## Task brief
The whole answer is the data below, retyped exactly.

## Extracted records
+ + + +

Crystal	Symmetry	System	Functional	Result
Cs2ZrCl4Br2	C2/m	(100) surface, 12.8 Å film	LDA	electron affinity 3.1 eV
CoPt3Cu4	P-1, no. 2	-	WC	density of states within about 0.4 eV of the Fermi level 0.734 states/eV per atom; spin polarisation near the Fermi level -41.96 %; largest spin moment on one atom 1.739 μB
PdAgTl2Cl6	I4/m, no. 87	-	PBEsol	density of states within about 0.4 eV of the Fermi level 0.218 states/eV per atom
CaTi2WO8	C2/m, no. 12	(100)-oriented surface, 3.5 Å thin film	HISS	computed smallest direct gap 2.509 eV
GaAlAsSb	P-4m2	neutral Ga vacancy, 32-atom cell, from the pure elements	PBEsol	formation energy 2.5 eV
ScHfCo2	P4/mmm, no. 123	-	HSE06	density of states within about 0.2 eV of the Fermi level 0.309 states/eV per atom; spin polarisation near the Fermi level 53.56 %; largest spin moment on one atom 1.464 μB
CoPt4	I4/m, no. 87	-	PBEsol	density of states within about 0.2 eV of the Fermi level 1.344 states/eV per atom; spin polarisation near the Fermi level -17.96 %; shear modulus (Hill average) 96.35 GPa; Young's modulus (Hill average) 258.3 GPa; elastic constant C11 378.9 GPa; elastic constant C12 200.9 GPa
SrCa3Mg4	P4/mmm, no. 123	neutral vacant Ca site (site 1 of 3), 32-atom simulation cell	r²SCAN	mean outward shift of the defect site's first shell of neighbours -0.228 Å; largest shift of a host atom 0.229 Å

First-principles data

| Compound | Case | Theory | Remark | Result |
|---|---|---|---|---|
| polar o-Hf0.5Zr0.5O2 co-doped on the cation sublattice with Ca (6.25%) and Nb (12.5%) | cell and ions relaxed to zero stress, single Hf13Zr13Nb4Ca2O64 SQS cell, single-domain state, 1 along the long axis, 3 along P measured from the fluorite phase | r2SCAN+rVV10 | not checked against measurements | piezoelectric modulus d33 -2.8 pm/V; piezoelectric modulus d31 -3.6 pm/V; piezoelectric modulus d32 -2.7 pm/V; piezoelectric modulus d15 -2.2 pm/V; piezoelectric modulus d24 10.1 pm/V; effective piezoelectric coefficient d33,f of a clamped film along c -4.79 pm/V |
| wurtzite AlN with Mg on 8.33% of the cation sites and Zr on 8.33% of the cation sites | stress-free, one quasi-random Al40Mg4Zr4N48 cell, single domain | HSE06 | the same calculation in r2SCAN+rVV10 missed its lab check | piezoelectric modulus d33 9.2 pm/V; piezoelectric modulus d31 -3.5 pm/V; piezoelectric modulus d15 -3.0 pm/V; effective piezoelectric coefficient d33,f of a clamped film along c 6.45 pm/V |
| polar orthorhombic (Pca21) ZrO2 with Pb on 6.25% of the cation sites and compensating vacancies on 3.12% of the O sites | stress-free, one quasi-random Zr30Pb2O62 cell, single domain, axis 1 the long one and 3 along the polarization as counted from fluorite | r2SCAN | not checked against measurements | piezoelectric modulus d33 -1.2 pm/V; piezoelectric modulus d31 -4.1 pm/V; piezoelectric modulus d32 -4.3 pm/V; piezoelectric modulus d15 -4.1 pm/V; piezoelectric modulus d24 8.2 pm/V; effective piezoelectric coefficient d33,f of a clamped film along c -3.76 pm/V |
| Li/Hf co-substituted wurtzite AlN with cation-site fractions of 2.08% Li and 4.17% Hf | cell and ions relaxed to zero stress, one Al45Hf2LiN48 SQS cell, single ferroelectric domain | PBEsol | the same calculation in r2SCAN+rVV10 missed its lab check | piezoelectric modulus d33 8.1 pm/V; piezoelectric modulus d31 -3.2 pm/V; piezoelectric modulus d15 -3.2 pm/V; effective piezoelectric coefficient d33,f of a clamped film along c 5.79 pm/V |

+ + + +

## Answer to this task
Crystal	Symmetry	System	Functional	Result
Cs2ZrCl4Br2	C2/m	(100) surface, 12.8 Å film	LDA	electron affinity 3.1 eV
CoPt3Cu4	P-1, no. 2	-	WC	density of states within about 0.4 eV of the Fermi level 0.734 states/eV per atom; spin polarisation near the Fermi level -41.96 %; largest spin moment on one atom 1.739 μB
PdAgTl2Cl6	I4/m, no. 87	-	PBEsol	density of states within about 0.4 eV of the Fermi level 0.218 states/eV per atom
CaTi2WO8	C2/m, no. 12	(100)-oriented surface, 3.5 Å thin film	HISS	computed smallest direct gap 2.509 eV
GaAlAsSb	P-4m2	neutral Ga vacancy, 32-atom cell, from the pure elements	PBEsol	formation energy 2.5 eV
ScHfCo2	P4/mmm, no. 123	-	HSE06	density of states within about 0.2 eV of the Fermi level 0.309 states/eV per atom; spin polarisation near the Fermi level 53.56 %; largest spin moment on one atom 1.464 μB
CoPt4	I4/m, no. 87	-	PBEsol	density of states within about 0.2 eV of the Fermi level 1.344 states/eV per atom; spin polarisation near the Fermi level -17.96 %; shear modulus (Hill average) 96.35 GPa; Young's modulus (Hill average) 258.3 GPa; elastic constant C11 378.9 GPa; elastic constant C12 200.9 GPa
SrCa3Mg4	P4/mmm, no. 123	neutral vacant Ca site (site 1 of 3), 32-atom simulation cell	r²SCAN	mean outward shift of the defect site's first shell of neighbours -0.228 Å; largest shift of a host atom 0.229 Å

First-principles data

| Compound | Case | Theory | Remark | Result |
|---|---|---|---|---|
| polar o-Hf0.5Zr0.5O2 co-doped on the cation sublattice with Ca (6.25%) and Nb (12.5%) | cell and ions relaxed to zero stress, single Hf13Zr13Nb4Ca2O64 SQS cell, single-domain state, 1 along the long axis, 3 along P measured from the fluorite phase | r2SCAN+rVV10 | not checked against measurements | piezoelectric modulus d33 -2.8 pm/V; piezoelectric modulus d31 -3.6 pm/V; piezoelectric modulus d32 -2.7 pm/V; piezoelectric modulus d15 -2.2 pm/V; piezoelectric modulus d24 10.1 pm/V; effective piezoelectric coefficient d33,f of a clamped film along c -4.79 pm/V |
| wurtzite AlN with Mg on 8.33% of the cation sites and Zr on 8.33% of the cation sites | stress-free, one quasi-random Al40Mg4Zr4N48 cell, single domain | HSE06 | the same calculation in r2SCAN+rVV10 missed its lab check | piezoelectric modulus d33 9.2 pm/V; piezoelectric modulus d31 -3.5 pm/V; piezoelectric modulus d15 -3.0 pm/V; effective piezoelectric coefficient d33,f of a clamped film along c 6.45 pm/V |
| polar orthorhombic (Pca21) ZrO2 with Pb on 6.25% of the cation sites and compensating vacancies on 3.12% of the O sites | stress-free, one quasi-random Zr30Pb2O62 cell, single domain, axis 1 the long one and 3 along the polarization as counted from fluorite | r2SCAN | not checked against measurements | piezoelectric modulus d33 -1.2 pm/V; piezoelectric modulus d31 -4.1 pm/V; piezoelectric modulus d32 -4.3 pm/V; piezoelectric modulus d15 -4.1 pm/V; piezoelectric modulus d24 8.2 pm/V; effective piezoelectric coefficient d33,f of a clamped film along c -3.76 pm/V |
| Li/Hf co-substituted wurtzite AlN with cation-site fractions of 2.08% Li and 4.17% Hf | cell and ions relaxed to zero stress, one Al45Hf2LiN48 SQS cell, single ferroelectric domain | PBEsol | the same calculation in r2SCAN+rVV10 missed its lab check | piezoelectric modulus d33 8.1 pm/V; piezoelectric modulus d31 -3.2 pm/V; piezoelectric modulus d15 -3.2 pm/V; effective piezoelectric coefficient d33,f of a clamped film along c 5.79 pm/V |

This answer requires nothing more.